_Problem to work on:_ The lines to reproduce from the material below are those from the one containing "When Sr2LaAu3 in" through the one containing "When Sc2PdSi3 in", both included; write them out exactly and add nothing.

BEGIN

When La2RhPdZn in P21/m is calculated with r2SCAN, the color coordinate L* is 76, the CIE a* is 0.00, the b* (CIELAB color) is 0.00 and the C*ab is 0.00.
We ran r2SCAN on Ca4Ga3Sn in Pmm2 and found that its color coordinate L* is 74, its CIE a* is -2, its b* (CIELAB color) is 7 and its C*ab is 7.
When Pd7GaTe2 in I4/mmm is calculated with r2SCAN, the color coordinate L* is 82, the CIE a* is 3, the b* (CIELAB color) is 7 and the C*ab is 7.
We ran r2SCAN on Y4GaAl12 in Im-3m and found that its color coordinate L* is 87, its CIE a* is 0.00, its b* (CIELAB color) is 4 and its C*ab is 4.
When TaWB in Cmcm is calculated with r2SCAN, the color coordinate L* is 77, the CIE a* is 1, the b* (CIELAB color) is 2 and the C*ab is 2.
When Sr2Pt2Au in C2/c is calculated with r2SCAN, the color coordinate L* is 73, the CIE a* is 0.00, the b* (CIELAB color) is 3 and the C*ab is 3.
We ran r2SCAN on ScZnAl in P-6m2 and found that its color coordinate L* is 74, its CIE a* is 2, its b* (CIELAB color) is 9 and its C*ab is 9.
We ran r2SCAN on MgCu2Ga in P6_3/mmc and found that its color coordinate L* is 85, its CIE a* is -8, its b* (CIELAB color) is 8 and its C*ab is 12.
When Sr2LaAu3 in Cmmm is calculated with r2SCAN, the color coordinate L* is 81, the CIE a* is -7, the b* (CIELAB color) is 46 and the C*ab is 47.
When Zr8C2N3 in C2/m is calculated with r2SCAN, the color coordinate L* is 71, the CIE a* is 5, the b* (CIELAB color) is 0.00 and the C*ab is 5.
We ran r2SCAN on Y5Ni2Al3 in Cmcm and found that its color coordinate L* is 77, its CIE a* is 0.00, its b* (CIELAB color) is 5 and its C*ab is 5.
When La3S5 in P63/mcm is calculated with r2SCAN, the color coordinate L* is 52, the CIE a* is -2, the b* (CIELAB color) is -8 and the C*ab is 8.
We ran r2SCAN on MgTiPt14 in P4/mmm and found that its color coordinate L* is 88, its CIE a* is -2, its b* (CIELAB color) is 4 and its C*ab is 4.
We ran r2SCAN on Cu3AuAl2 in C2/m and found that its color coordinate L* is 84, its CIE a* is 1, its b* (CIELAB color) is 3 and its C*ab is 3.
When LaMgCuGa in F-43m is calculated with r2SCAN, the color coordinate L* is 81, the CIE a* is 2, the b* (CIELAB color) is 6 and the C*ab is 7.
We ran r2SCAN on SrMg2Zn2 in C2/m and found that its color coordinate L* is 82, its CIE a* is 3, its b* (CIELAB color) is -3 and its C*ab is 5.
When SrMg4Cu in Pmma is calculated with r2SCAN, the color coordinate L* is 90, the CIE a* is -2, the b* (CIELAB color) is 0.00 and the C*ab is 2.
When Cu2AgIn in Fm-3m is calculated with r2SCAN, the color coordinate L* is 79, the CIE a* is 40, the b* (CIELAB color) is 10 and the C*ab is 41.
When Pd2Ge in P4/nmm is calculated with r2SCAN, the color coordinate L* is 79, the CIE a* is 5, the b* (CIELAB color) is 6 and the C*ab is 7.
When Sc2PdSi3 in P6/mmm is calculated with r2SCAN, the color coordinate L* is 77, the CIE a* is -2, the b* (CIELAB color) is 5 and the C*ab is 6.
We ran r2SCAN on ZrMoCr4 in F-43m and found that its color coordinate L* is 84, its CIE a* is 0.00, its b* (CIELAB color) is 1 and its C*ab is 1.
When CuAl7 in Fm-3m is calculated with r2SCAN, the color coordinate L* is 93, the CIE a* is 0.00, the b* (CIELAB color) is -1 and the C*ab is 1.
When TiCu8Zn2 in C2/m is calculated with r2SCAN, the color coordinate L* is 86, the CIE a* is -1, the b* (CIELAB color) is 0.00 and the C*ab is 1.
We ran r2SCAN+rVV10 on Sr4PtAsO in I4mm and found that its color coordinate L* is 61, its CIE a* is 9, its b* (CIELAB color) is -9 and its C*ab is 13.
When SrAgIn3 in I4mm is calculated with r2SCAN, the color coordinate L* is 80, the CIE a* is 4, the b* (CIELAB color) is -2 and the C*ab is 4.
We ran r2SCAN on L10 TiGa in P4/mmm and found that its color coordinate L* is 74, its CIE a* is 1, its b* (CIELAB color) is 1 and its C*ab is 2.
When Sc3MgO in Pmmm is calculated with r2SCAN, the color coordinate L* is 80, the CIE a* is -1, the b* (CIELAB color) is 11 and the C*ab is 11.
When V6CoPt in Pm-3 is calculated with r2SCAN, the color coordinate L* is 86, the CIE a* is 1, the b* (CIELAB color) is 5 and the C*ab is 6.
When Sc4MgC2Sb in P-6m2 is calculated with r2SCAN, the color coordinate L* is 74, the CIE a* is 1, the b* (CIELAB color) is 5 and the C*ab is 5.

END

_Output of the task:_
When Sr2LaAu3 in Cmmm is calculated with r2SCAN, the color coordinate L* is 81, the CIE a* is -7, the b* (CIELAB color) is 46 and the C*ab is 47.
When Zr8C2N3 in C2/m is calculated with r2SCAN, the color coordinate L* is 71, the CIE a* is 5, the b* (CIELAB color) is 0.00 and the C*ab is 5.
We ran r2SCAN on Y5Ni2Al3 in Cmcm and found that its color coordinate L* is 77, its CIE a* is 0.00, its b* (CIELAB color) is 5 and its C*ab is 5.
When La3S5 in P63/mcm is calculated with r2SCAN, the color coordinate L* is 52, the CIE a* is -2, the b* (CIELAB color) is -8 and the C*ab is 8.
We ran r2SCAN on MgTiPt14 in P4/mmm and found that its color coordinate L* is 88, its CIE a* is -2, its b* (CIELAB color) is 4 and its C*ab is 4.
We ran r2SCAN on Cu3AuAl2 in C2/m and found that its color coordinate L* is 84, its CIE a* is 1, its b* (CIELAB color) is 3 and its C*ab is 3.
When LaMgCuGa in F-43m is calculated with r2SCAN, the color coordinate L* is 81, the CIE a* is 2, the b* (CIELAB color) is 6 and the C*ab is 7.
We ran r2SCAN on SrMg2Zn2 in C2/m and found that its color coordinate L* is 82, its CIE a* is 3, its b* (CIELAB color) is -3 and its C*ab is 5.
When SrMg4Cu in Pmma is calculated with r2SCAN, the color coordinate L* is 90, the CIE a* is -2, the b* (CIELAB color) is 0.00 and the C*ab is 2.
When Cu2AgIn in Fm-3m is calculated with r2SCAN, the color coordinate L* is 79, the CIE a* is 40, the b* (CIELAB color) is 10 and the C*ab is 41.
When Pd2Ge in P4/nmm is calculated with r2SCAN, the color coordinate L* is 79, the CIE a* is 5, the b* (CIELAB color) is 6 and the C*ab is 7.
When Sc2PdSi3 in P6/mmm is calculated with r2SCAN, the color coordinate L* is 77, the CIE a* is -2, the b* (CIELAB color) is 5 and the C*ab is 6.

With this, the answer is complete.